Try it: Output exactly the lines that run from the line with "0.633 states/eV per atom |" to the end of the material, both ends included, and no other lines.
[Start of section]
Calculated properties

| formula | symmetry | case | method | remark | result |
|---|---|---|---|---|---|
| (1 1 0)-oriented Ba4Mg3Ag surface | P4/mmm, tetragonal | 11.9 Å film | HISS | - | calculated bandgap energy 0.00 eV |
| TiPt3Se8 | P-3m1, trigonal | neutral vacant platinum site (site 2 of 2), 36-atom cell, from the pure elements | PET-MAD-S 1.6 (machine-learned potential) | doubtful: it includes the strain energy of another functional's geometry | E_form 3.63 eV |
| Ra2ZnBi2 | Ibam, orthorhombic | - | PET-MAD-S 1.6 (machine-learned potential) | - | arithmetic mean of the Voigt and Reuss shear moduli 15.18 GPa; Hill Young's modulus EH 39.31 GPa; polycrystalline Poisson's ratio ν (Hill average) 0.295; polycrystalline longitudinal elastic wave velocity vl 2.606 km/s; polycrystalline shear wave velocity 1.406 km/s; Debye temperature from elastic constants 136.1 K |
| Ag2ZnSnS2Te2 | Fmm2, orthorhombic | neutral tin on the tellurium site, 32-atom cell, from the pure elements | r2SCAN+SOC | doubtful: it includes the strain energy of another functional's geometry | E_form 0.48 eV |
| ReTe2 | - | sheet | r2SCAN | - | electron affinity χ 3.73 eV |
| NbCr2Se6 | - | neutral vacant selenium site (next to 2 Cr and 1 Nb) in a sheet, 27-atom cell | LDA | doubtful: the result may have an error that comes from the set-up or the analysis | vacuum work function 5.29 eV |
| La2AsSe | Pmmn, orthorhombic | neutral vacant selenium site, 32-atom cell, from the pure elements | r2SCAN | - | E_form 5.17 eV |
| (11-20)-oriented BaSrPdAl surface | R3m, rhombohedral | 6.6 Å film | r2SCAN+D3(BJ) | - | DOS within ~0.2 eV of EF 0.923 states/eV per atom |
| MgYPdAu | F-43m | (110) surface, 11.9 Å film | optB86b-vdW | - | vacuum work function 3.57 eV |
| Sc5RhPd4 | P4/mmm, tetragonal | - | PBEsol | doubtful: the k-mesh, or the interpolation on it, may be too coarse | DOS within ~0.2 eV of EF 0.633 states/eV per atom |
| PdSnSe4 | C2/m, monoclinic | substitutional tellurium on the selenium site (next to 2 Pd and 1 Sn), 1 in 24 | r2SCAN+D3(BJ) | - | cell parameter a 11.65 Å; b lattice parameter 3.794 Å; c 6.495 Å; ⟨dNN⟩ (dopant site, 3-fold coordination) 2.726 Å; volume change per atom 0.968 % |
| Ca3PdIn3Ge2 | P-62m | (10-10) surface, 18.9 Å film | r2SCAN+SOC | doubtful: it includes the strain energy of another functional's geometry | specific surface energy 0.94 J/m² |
[End of section]
Final answer:
| Sc5RhPd4 | P4/mmm, tetragonal | - | PBEsol | doubtful: the k-mesh, or the interpolation on it, may be too coarse | DOS within ~0.2 eV of EF 0.633 states/eV per atom |
| PdSnSe4 | C2/m, monoclinic | substitutional tellurium on the selenium site (next to 2 Pd and 1 Sn), 1 in 24 | r2SCAN+D3(BJ) | - | cell parameter a 11.65 Å; b lattice parameter 3.794 Å; c 6.495 Å; ⟨dNN⟩ (dopant site, 3-fold coordination) 2.726 Å; volume change per atom 0.968 % |
| Ca3PdIn3Ge2 | P-62m | (10-10) surface, 18.9 Å film | r2SCAN+SOC | doubtful: it includes the strain energy of another functional's geometry | specific surface energy 0.94 J/m² |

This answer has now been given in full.